Transcribe, word for word, every record in the data below.

▶ **Saved entries**
************

Na₂S₁₂Zn₁₁ (#164)
functional: ML-r²SCAN
electronic permittivity by r2SCAN: 5.2

Y2BiSb3O9 (P1)
functional: ML-HSE
electronic permittivity: 4.4

LaYV2O8 (I-4m2)
functional: ML-HSE
electronic permittivity: 3.7

Ba₉Bi₂NaPrTe₁₀ (#2)
functional: ML-r²SCAN
electronic permittivity by r2SCAN: 6.7

Be₂O₇Rb₂Si₂ (#147)
functional: ML-HSE
electronic permittivity: 2.5

Cs₂NiS₄Ta (#70)
functional: ML-r²SCAN
electronic permittivity by r2SCAN: 4.3

AcBrCl₂ (#6)
functional: ML-HSE
electronic permittivity: 3.4

K₂N₂O₅ (#46)
functional: ML-r2SCAN and HSE06
electronic permittivity: 2.1

BaCoCuFeO₅ (#99)
functional: ML-HSE
electronic permittivity: 5.0

KLi₆NbO₆ (#36)
functional: ML-r²SCAN
electronic permittivity: 3.1

Mo₂Na₂O₇ (#46)
functional: ML-r²SCAN
electronic permittivity by r2SCAN: 4.1

Ag₄O₄STe (#198)
functional: ML-r²SCAN
electronic permittivity by r2SCAN: 6.4

Ba₂InS₅Sc (#36)
functional: ML-r2SCAN and r2SCAN+rVV10
electronic permittivity: 5.6

Cs₂F₆Th (#164)
functional: ML-r²SCAN
electronic permittivity by r2SCAN: 2.3

Ni₂O₄Zr (#88)
functional: ML-HSE
electronic permittivity: 5.1

BrO₄Y₃ (#63)
functional: ML-HSE
electronic permittivity: 3.5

************

▶ **Output of the task**
Na₂S₁₂Zn₁₁ (#164)
functional: ML-r²SCAN
electronic permittivity by r2SCAN: 5.2

Y2BiSb3O9 (P1)
functional: ML-HSE
electronic permittivity: 4.4

LaYV2O8 (I-4m2)
functional: ML-HSE
electronic permittivity: 3.7

Ba₉Bi₂NaPrTe₁₀ (#2)
functional: ML-r²SCAN
electronic permittivity by r2SCAN: 6.7

Be₂O₇Rb₂Si₂ (#147)
functional: ML-HSE
electronic permittivity: 2.5

Cs₂NiS₄Ta (#70)
functional: ML-r²SCAN
electronic permittivity by r2SCAN: 4.3

AcBrCl₂ (#6)
functional: ML-HSE
electronic permittivity: 3.4

K₂N₂O₅ (#46)
functional: ML-r2SCAN and HSE06
electronic permittivity: 2.1

BaCoCuFeO₅ (#99)
functional: ML-HSE
electronic permittivity: 5.0

KLi₆NbO₆ (#36)
functional: ML-r²SCAN
electronic permittivity: 3.1

Mo₂Na₂O₇ (#46)
functional: ML-r²SCAN
electronic permittivity by r2SCAN: 4.1

Ag₄O₄STe (#198)
functional: ML-r²SCAN
electronic permittivity by r2SCAN: 6.4

Ba₂InS₅Sc (#36)
functional: ML-r2SCAN and r2SCAN+rVV10
electronic permittivity: 5.6

Cs₂F₆Th (#164)
functional: ML-r²SCAN
electronic permittivity by r2SCAN: 2.3

Ni₂O₄Zr (#88)
functional: ML-HSE
electronic permittivity: 5.1

BrO₄Y₃ (#63)
functional: ML-HSE
electronic permittivity: 3.5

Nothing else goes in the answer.